# WHAT IS BEING ASKED
Copy each line below containing "Task".
= Beginning of Section =
Properties predicted by machine learning for known or invented materials:

Calculations on zinc manganese tantalum oxide (Zn2MnTaO6) (space group P1) (T = 300 K) with ML-r2SCAN+U yield a volumetric heat capacity at constant volume of 3.01 MJ/(m³ K). With ML-r2SCAN+U, we obtain for MgO4PSc (space group C2/c) (T = 300 K) a volumetric heat capacity at constant volume of 2.40 MJ/(m³ K). With ML-r2SCAN+rVV10, we obtain for barium calcium gallium phosphide (Ba2CaGa2P4) (space group C2/m) (T = 300 K) a volumetric heat capacity at constant volume of 1.55 MJ/(m³ K). Calculations on potassium holmium bromide (K3Ho2Br9) (space group R-3c) (T = 300 K) with ML-r2SCAN+rVV10 yield a volumetric heat capacity at constant volume of 1.22 MJ/(m³ K). With ML-r2SCAN meta-GGA, we obtain for AmC3K3O9 (space group Ama2) (T = 300 K) a volumetric heat capacity at constant volume of 1.96 MJ/(m³ K). With ML-r2SCAN meta-GGA, we obtain for F7SiSm (space group P21) (T = 300 K) a volumetric heat capacity at constant volume of 2.45 MJ/(m³ K). With ML-r2SCAN meta-GGA, we obtain for strontium scandium aluminum sulfide (Sr2ScAlS5) (space group Cmc21) (T = 300 K) a volumetric heat capacity at constant volume of 1.63 MJ/(m³ K). With ML-r2SCAN+rVV10, we obtain for ordered Ba0.4Sr0.2Ca0.4Te (space group P21/c) (T = 300 K) a volumetric heat capacity at constant volume of 1.09 MJ/(m³ K). Calculations on gadolinium cobalt chloride (Gd7CoCl12) (space group P1) (T = 300 K) with ML-r2SCAN+rVV10 yield a volumetric heat capacity at constant volume of 1.47 MJ/(m³ K). With ML-r2SCAN meta-GGA, we obtain for Cd4H9Hg2I3 (space group P3m1) (T = 300 K) a volumetric heat capacity at constant volume of 1.37 MJ/(m³ K). Calculations on cadmium bismuth oxide (Cd2Bi2O5) (space group P21/m) (T = 300 K) with ML-r2SCAN meta-GGA yield a volumetric heat capacity at constant volume of 2.13 MJ/(m³ K). With ML-r2SCAN meta-GGA, we obtain for GeO8Te3 (space group R-3m) (T = 300 K) a volumetric heat capacity at constant volume of 2.24 MJ/(m³ K). With ML-r2SCAN+rVV10, we obtain for NaCdAlTe3 (space group Cm) (at 300 K) a volumetric heat capacity at constant volume of 1.17 MJ/(m³ K). Calculations on LaLuO2(CN2) (space group P3m1) (at 300 K) with ML-r2SCAN meta-GGA yield a volumetric heat capacity at constant volume of 2.05 MJ/(m³ K). With ML-r2SCAN meta-GGA, we obtain for BeGe2N4O2Sr3 (space group I-4m2) (T = 300 K) a volumetric heat capacity at constant volume of 2.34 MJ/(m³ K). Calculations on Li3YB2N4 (space group P-3m1) (at 300 K) with ML-r2SCAN meta-GGA yield a volumetric heat capacity at constant volume of 2.49 MJ/(m³ K). Calculations on barium strontium hafnium oxide (Ba3SrHf4O11) (space group C2) (T = 300 K) with ML-r2SCAN meta-GGA yield a volumetric heat capacity at constant volume of 2.37 MJ/(m³ K). Calculations on LiSrS4 (space group P2/c) (at 300 K) with ML-r2SCAN meta-GGA yield a volumetric heat capacity at constant volume of 1.67 MJ/(m³ K). Calculations on CaB12H12 (space group C2/c) (at 300 K) with ML-r2SCAN meta-GGA yield a volumetric heat capacity at constant volume of 1.72 MJ/(m³ K). Calculations on cadmium manganese oxide (Cd2MnO3) (space group C2/c) (T = 300 K) with ML-r2SCAN+U yield a volumetric heat capacity at constant volume of 2.82 MJ/(m³ K). Calculations on Ag2Al2Te3Se (space group C2) (at 300 K) with ML-r2SCAN+rVV10 yield a volumetric heat capacity at constant volume of 1.36 MJ/(m³ K). With ML-r2SCAN meta-GGA, we obtain for Cu3Ge12Ho6Li6O4S36 (space group P-1) (T = 300 K) a volumetric heat capacity at constant volume of 1.76 MJ/(m³ K). With ML-r2SCAN+U, we obtain for strontium cobalt niobium oxide (Sr3CoNb2O9) (space group P-3m1) (T = 300 K) a volumetric heat capacity at constant volume of 2.60 MJ/(m³ K). Calculations on barium strontium bismuth oxide (Ba2SrBi2O6) (space group I4/mmm) (T = 300 K) with ML-r2SCAN meta-GGA yield a volumetric heat capacity at constant volume of 1.95 MJ/(m³ K). Calculations on silver copper aluminum fluoride (AgCuAlF6) (space group C2/c) (T = 300 K) with ML-r2SCAN meta-GGA yield a volumetric heat capacity at constant volume of 2.62 MJ/(m³ K). With ML-r2SCAN+rVV10, we obtain for lead zinc telluride (PbZnTe2) (space group R3m) (T = 300 K) a volumetric heat capacity at constant volume of 1.22 MJ/(m³ K). Calculations on barium lead sulfide (Ba2Pb3S8) (space group C2/m) (T = 300 K) with ML-r2SCAN+rVV10 yield a volumetric heat capacity at constant volume of 1.31 MJ/(m³ K). Calculations on zinc yttrium tin oxide (ZnY2SnO6) (space group R3) (T = 300 K) with ML-r2SCAN meta-GGA yield a volumetric heat capacity at constant volume of 2.56 MJ/(m³ K). With ML-r2SCAN meta-GGA, we obtain for gadolinium copper oxide (GdCuO3) (space group Ama2) (T = 300 K) a volumetric heat capacity at constant volume of 2.61 MJ/(m³ K). With ML-r2SCAN+U, we obtain for CaMn2O3(O2) (space group Pmmn) (at 300 K) a volumetric heat capacity at constant volume of 2.55 MJ/(m³ K). Calculations on InAl4S7 (space group Pmn21) (at 300 K) with ML-r2SCAN meta-GGA yield a volumetric heat capacity at constant volume of 1.44 MJ/(m³ K). With ML-r2SCAN meta-GGA, we obtain for calcium zinc sulfide (Ca2ZnS3) (space group P-3m1) (T = 300 K) a volumetric heat capacity at constant volume of 1.83 MJ/(m³ K).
Values estimated by a neural network for real and hypothetical materials (not first-principles results).

Task: estimate the ML-DFT (r2SCAN) result for Cr2CoSi3 (Pnma).
Answer: predicted bandgap 0.0 eV

Q: What does ML-DFT (r2SCAN) give for a (001)-oriented surface of AgSi2Sb3 (Immm)?
A: The E_surf is 0.3 J m-2.

Q: What does ML-r2SCAN with HSE06 band edges give for Ti on Hf's site in Hf2PdPtSn2 (Pm) (remark: further charges may be stable)?
A: The (+1/0) donor level above the valence band is 0.0 eV.

Task: estimate the ML-DFT (r2SCAN) result for Zr2FePdSn2 (I-42d).
Answer: static relative permittivity 31

Q: What does ML-r2SCAN+rVV10 on a learned potential's paths give for beryllium vacancy migration in AgBeAlTe3 (P21) (ion charge: 2, path: the easiest)?
A: The Em is 1.2 eV.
= End of Section =
# RESPONSE FOR THIS EXERCISE
Task: estimate the ML-DFT (r2SCAN) result for Cr2CoSi3 (Pnma).
Task: estimate the ML-DFT (r2SCAN) result for Zr2FePdSn2 (I-42d).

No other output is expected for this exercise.